Scan the records below for the line containing "substitution energy: 0.00 eV" and the line containing "substitution energy: 1.80 eV". Copy both, plus every line between, exactly.

DATASET RECORDS START

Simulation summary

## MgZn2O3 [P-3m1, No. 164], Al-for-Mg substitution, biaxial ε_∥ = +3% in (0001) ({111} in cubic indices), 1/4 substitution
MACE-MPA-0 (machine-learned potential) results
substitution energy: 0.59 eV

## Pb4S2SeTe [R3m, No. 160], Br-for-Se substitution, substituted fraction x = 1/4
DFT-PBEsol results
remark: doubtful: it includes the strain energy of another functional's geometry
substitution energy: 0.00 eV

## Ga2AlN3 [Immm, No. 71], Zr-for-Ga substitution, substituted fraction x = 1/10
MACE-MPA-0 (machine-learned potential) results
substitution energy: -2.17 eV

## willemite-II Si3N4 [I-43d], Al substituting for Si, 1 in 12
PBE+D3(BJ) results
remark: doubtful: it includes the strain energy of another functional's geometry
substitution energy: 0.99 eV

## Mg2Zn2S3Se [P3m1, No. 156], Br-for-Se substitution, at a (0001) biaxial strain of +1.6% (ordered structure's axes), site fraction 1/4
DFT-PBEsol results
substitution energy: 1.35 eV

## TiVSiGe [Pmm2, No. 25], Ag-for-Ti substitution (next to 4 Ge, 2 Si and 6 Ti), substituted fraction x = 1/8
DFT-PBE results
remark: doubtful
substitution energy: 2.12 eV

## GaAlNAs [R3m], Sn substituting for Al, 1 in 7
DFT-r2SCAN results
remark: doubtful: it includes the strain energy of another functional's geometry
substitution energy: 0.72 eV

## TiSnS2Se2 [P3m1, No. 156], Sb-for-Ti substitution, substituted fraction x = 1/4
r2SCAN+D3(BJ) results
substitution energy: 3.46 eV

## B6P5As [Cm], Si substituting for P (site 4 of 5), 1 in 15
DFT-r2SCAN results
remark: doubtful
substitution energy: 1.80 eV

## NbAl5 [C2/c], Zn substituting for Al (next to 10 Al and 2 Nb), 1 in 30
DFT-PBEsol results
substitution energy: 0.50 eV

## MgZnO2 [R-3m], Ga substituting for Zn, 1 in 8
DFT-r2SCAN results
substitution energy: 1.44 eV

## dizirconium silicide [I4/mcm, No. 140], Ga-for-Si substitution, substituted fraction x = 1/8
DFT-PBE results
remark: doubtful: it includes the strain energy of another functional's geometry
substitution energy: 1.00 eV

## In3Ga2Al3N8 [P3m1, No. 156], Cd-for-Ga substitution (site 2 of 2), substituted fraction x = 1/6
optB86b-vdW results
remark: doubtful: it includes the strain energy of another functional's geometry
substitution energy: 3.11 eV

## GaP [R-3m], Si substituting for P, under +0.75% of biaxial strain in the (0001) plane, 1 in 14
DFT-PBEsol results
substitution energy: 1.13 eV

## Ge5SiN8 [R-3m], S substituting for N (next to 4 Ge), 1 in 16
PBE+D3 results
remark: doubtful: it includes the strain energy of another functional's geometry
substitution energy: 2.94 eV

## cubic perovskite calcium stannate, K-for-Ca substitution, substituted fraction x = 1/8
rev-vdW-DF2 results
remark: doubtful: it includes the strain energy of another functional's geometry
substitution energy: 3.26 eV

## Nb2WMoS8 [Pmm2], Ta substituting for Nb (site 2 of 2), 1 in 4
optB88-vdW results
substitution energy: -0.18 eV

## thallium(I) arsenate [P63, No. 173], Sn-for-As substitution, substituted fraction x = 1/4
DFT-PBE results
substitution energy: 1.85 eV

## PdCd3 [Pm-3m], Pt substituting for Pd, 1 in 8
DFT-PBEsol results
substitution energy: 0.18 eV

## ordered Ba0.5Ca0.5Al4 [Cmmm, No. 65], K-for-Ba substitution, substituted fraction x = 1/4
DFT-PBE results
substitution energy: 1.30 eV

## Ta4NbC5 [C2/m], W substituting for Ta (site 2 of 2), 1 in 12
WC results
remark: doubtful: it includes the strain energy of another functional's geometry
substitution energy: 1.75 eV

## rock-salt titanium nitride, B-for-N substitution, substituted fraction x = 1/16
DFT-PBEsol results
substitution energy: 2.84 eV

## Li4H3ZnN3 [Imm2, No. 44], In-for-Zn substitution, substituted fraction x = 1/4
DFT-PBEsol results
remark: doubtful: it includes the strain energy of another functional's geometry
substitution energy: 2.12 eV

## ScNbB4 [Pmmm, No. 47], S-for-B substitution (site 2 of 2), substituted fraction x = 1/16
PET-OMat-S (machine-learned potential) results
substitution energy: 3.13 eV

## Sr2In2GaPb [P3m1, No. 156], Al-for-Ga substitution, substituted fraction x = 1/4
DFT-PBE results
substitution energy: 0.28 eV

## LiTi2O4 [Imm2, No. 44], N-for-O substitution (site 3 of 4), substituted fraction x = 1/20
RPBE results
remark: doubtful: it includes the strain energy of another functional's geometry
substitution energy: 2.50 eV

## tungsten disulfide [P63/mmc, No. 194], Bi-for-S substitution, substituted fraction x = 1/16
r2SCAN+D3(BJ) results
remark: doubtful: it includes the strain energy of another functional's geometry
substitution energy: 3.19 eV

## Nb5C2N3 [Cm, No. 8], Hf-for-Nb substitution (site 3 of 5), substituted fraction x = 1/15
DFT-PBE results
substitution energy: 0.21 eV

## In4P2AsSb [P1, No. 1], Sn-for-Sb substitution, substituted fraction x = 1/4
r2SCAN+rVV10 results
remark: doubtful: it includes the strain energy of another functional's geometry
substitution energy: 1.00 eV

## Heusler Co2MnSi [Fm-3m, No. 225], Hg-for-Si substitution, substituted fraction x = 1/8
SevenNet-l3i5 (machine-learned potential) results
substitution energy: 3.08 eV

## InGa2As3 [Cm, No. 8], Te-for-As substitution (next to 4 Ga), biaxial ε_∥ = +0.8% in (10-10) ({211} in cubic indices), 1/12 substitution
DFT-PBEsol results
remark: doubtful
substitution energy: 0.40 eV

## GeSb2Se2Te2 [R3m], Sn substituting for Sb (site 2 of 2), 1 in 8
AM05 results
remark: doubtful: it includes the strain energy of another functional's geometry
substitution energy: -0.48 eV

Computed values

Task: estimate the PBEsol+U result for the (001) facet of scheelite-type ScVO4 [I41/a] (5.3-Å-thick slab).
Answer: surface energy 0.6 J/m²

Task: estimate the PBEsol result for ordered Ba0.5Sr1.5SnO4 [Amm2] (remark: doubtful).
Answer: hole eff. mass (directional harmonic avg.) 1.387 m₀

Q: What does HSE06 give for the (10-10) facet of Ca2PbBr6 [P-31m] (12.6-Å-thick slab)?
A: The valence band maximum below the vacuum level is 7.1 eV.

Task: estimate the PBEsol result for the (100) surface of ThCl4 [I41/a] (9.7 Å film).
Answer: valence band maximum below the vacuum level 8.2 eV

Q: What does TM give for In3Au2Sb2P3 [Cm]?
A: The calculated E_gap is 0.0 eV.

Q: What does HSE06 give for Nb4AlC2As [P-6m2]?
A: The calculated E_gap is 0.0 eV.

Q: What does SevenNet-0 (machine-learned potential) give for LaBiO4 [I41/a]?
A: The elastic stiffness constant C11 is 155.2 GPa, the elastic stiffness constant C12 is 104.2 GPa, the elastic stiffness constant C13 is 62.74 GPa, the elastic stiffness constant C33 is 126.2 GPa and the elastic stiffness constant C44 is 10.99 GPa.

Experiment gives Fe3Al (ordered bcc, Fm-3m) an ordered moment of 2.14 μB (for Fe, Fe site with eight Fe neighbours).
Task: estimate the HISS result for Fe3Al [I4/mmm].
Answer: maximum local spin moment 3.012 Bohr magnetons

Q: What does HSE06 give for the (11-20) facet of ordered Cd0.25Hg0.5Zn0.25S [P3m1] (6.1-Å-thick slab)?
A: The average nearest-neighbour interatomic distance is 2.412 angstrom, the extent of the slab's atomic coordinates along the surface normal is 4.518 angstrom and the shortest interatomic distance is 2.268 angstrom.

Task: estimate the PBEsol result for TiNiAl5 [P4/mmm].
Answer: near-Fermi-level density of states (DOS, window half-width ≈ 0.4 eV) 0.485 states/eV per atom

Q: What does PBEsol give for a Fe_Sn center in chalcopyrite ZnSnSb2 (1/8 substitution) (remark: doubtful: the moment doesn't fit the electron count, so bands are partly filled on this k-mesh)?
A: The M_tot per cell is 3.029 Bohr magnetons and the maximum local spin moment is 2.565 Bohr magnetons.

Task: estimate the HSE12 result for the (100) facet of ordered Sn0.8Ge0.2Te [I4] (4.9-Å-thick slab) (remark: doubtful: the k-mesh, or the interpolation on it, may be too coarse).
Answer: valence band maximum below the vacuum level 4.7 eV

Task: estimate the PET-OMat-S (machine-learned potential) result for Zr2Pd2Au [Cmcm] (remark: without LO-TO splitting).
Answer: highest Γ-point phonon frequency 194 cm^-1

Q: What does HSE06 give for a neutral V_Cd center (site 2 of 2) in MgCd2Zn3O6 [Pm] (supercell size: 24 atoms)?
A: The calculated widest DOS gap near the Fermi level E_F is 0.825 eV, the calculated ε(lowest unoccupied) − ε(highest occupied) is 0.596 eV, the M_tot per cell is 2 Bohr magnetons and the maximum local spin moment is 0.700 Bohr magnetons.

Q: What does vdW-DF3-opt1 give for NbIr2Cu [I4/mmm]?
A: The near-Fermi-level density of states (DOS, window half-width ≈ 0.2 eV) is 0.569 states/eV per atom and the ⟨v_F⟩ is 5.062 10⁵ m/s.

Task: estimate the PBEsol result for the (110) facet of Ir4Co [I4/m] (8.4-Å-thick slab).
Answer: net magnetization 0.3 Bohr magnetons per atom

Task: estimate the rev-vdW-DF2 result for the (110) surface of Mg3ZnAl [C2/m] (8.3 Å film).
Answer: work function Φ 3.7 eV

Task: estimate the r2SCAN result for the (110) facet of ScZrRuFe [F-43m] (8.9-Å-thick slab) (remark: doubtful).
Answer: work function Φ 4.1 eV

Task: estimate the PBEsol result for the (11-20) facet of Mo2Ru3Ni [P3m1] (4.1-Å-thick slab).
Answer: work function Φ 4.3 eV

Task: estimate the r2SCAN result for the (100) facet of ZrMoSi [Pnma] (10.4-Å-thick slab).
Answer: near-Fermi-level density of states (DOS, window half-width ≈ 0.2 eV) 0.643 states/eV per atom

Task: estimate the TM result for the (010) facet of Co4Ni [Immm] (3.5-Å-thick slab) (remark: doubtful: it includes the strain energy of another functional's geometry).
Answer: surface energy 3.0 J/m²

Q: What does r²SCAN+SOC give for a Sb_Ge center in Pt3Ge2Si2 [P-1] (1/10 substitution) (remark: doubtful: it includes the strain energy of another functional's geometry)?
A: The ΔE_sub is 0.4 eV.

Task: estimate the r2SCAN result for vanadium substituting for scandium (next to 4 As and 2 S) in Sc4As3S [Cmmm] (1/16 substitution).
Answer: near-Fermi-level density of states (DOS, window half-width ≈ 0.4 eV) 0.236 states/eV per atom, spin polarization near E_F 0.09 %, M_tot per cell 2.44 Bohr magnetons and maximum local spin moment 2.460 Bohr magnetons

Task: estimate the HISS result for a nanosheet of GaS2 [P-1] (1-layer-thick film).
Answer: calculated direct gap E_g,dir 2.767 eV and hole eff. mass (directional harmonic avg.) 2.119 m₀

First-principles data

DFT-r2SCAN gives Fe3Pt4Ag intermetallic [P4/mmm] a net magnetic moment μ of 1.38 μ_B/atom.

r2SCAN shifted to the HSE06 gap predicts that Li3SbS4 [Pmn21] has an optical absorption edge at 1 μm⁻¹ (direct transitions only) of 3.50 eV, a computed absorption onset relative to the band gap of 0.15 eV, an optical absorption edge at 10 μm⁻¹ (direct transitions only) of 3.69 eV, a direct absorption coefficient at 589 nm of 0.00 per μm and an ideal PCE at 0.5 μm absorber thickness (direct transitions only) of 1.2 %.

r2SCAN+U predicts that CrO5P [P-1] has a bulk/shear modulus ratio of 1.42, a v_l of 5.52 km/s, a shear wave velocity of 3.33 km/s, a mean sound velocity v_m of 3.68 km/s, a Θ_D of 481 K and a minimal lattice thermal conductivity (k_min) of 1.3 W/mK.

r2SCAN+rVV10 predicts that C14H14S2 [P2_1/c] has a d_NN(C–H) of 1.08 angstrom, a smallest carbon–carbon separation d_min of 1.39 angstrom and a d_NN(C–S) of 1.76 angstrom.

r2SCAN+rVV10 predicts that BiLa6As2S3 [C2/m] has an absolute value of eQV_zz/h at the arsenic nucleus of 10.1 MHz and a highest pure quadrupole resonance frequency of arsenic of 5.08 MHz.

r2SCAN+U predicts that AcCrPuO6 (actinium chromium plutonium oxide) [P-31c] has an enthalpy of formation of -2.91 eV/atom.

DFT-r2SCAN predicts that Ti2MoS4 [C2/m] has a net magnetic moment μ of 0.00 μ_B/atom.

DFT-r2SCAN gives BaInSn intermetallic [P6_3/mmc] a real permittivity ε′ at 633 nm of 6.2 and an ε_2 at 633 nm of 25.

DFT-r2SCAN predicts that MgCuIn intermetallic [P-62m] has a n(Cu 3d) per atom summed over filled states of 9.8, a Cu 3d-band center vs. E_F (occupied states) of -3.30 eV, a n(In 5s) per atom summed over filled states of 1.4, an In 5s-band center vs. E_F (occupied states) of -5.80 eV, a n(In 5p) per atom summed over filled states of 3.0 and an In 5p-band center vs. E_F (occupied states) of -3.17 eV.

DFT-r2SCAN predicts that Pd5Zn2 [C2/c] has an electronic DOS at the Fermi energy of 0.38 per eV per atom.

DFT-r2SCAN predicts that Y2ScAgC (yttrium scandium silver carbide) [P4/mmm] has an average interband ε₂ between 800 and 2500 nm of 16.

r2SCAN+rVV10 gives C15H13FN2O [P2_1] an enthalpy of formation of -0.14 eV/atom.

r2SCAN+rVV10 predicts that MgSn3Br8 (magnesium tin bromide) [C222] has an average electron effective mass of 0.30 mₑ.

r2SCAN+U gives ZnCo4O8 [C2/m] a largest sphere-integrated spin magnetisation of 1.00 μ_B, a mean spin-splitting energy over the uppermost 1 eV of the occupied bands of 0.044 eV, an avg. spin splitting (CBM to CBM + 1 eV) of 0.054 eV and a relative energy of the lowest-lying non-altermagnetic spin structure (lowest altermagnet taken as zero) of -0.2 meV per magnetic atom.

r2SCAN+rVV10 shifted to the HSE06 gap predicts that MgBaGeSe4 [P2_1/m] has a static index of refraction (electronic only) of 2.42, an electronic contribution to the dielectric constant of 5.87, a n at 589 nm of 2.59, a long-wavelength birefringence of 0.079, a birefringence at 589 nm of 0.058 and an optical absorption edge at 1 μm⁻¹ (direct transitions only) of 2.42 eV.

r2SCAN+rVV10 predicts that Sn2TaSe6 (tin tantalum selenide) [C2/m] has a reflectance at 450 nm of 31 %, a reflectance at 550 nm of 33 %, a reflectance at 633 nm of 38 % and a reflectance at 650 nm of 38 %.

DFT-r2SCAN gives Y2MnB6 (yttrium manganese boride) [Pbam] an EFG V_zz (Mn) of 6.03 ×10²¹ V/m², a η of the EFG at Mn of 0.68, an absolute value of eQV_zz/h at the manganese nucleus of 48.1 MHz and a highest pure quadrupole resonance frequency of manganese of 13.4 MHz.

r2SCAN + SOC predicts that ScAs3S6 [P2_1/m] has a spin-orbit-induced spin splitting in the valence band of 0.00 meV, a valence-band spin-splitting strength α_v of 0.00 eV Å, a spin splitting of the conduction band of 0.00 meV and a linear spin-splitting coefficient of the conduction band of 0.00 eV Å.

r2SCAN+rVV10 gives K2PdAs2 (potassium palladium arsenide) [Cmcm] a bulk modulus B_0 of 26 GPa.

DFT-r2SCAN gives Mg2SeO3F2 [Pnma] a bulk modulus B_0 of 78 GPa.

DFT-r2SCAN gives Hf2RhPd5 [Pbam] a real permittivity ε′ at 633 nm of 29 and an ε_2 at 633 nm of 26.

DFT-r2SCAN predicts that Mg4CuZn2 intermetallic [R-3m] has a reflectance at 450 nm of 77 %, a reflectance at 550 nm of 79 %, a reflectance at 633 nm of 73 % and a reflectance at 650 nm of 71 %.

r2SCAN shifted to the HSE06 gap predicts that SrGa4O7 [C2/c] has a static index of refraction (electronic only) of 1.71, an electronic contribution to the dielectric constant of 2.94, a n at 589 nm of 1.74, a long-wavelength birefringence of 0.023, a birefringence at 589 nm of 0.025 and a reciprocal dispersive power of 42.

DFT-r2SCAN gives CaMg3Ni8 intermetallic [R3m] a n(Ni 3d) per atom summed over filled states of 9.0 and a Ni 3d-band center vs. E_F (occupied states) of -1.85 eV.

DATASET RECORDS END

• **TASK OUTPUT**:
substitution energy: 0.00 eV

## Ga2AlN3 [Immm, No. 71], Zr-for-Ga substitution, substituted fraction x = 1/10
MACE-MPA-0 (machine-learned potential) results
substitution energy: -2.17 eV

## willemite-II Si3N4 [I-43d], Al substituting for Si, 1 in 12
PBE+D3(BJ) results
remark: doubtful: it includes the strain energy of another functional's geometry
substitution energy: 0.99 eV

## Mg2Zn2S3Se [P3m1, No. 156], Br-for-Se substitution, at a (0001) biaxial strain of +1.6% (ordered structure's axes), site fraction 1/4
DFT-PBEsol results
substitution energy: 1.35 eV

## TiVSiGe [Pmm2, No. 25], Ag-for-Ti substitution (next to 4 Ge, 2 Si and 6 Ti), substituted fraction x = 1/8
DFT-PBE results
remark: doubtful
substitution energy: 2.12 eV

## GaAlNAs [R3m], Sn substituting for Al, 1 in 7
DFT-r2SCAN results
remark: doubtful: it includes the strain energy of another functional's geometry
substitution energy: 0.72 eV

## TiSnS2Se2 [P3m1, No. 156], Sb-for-Ti substitution, substituted fraction x = 1/4
r2SCAN+D3(BJ) results
substitution energy: 3.46 eV

## B6P5As [Cm], Si substituting for P (site 4 of 5), 1 in 15
DFT-r2SCAN results
remark: doubtful
substitution energy: 1.80 eV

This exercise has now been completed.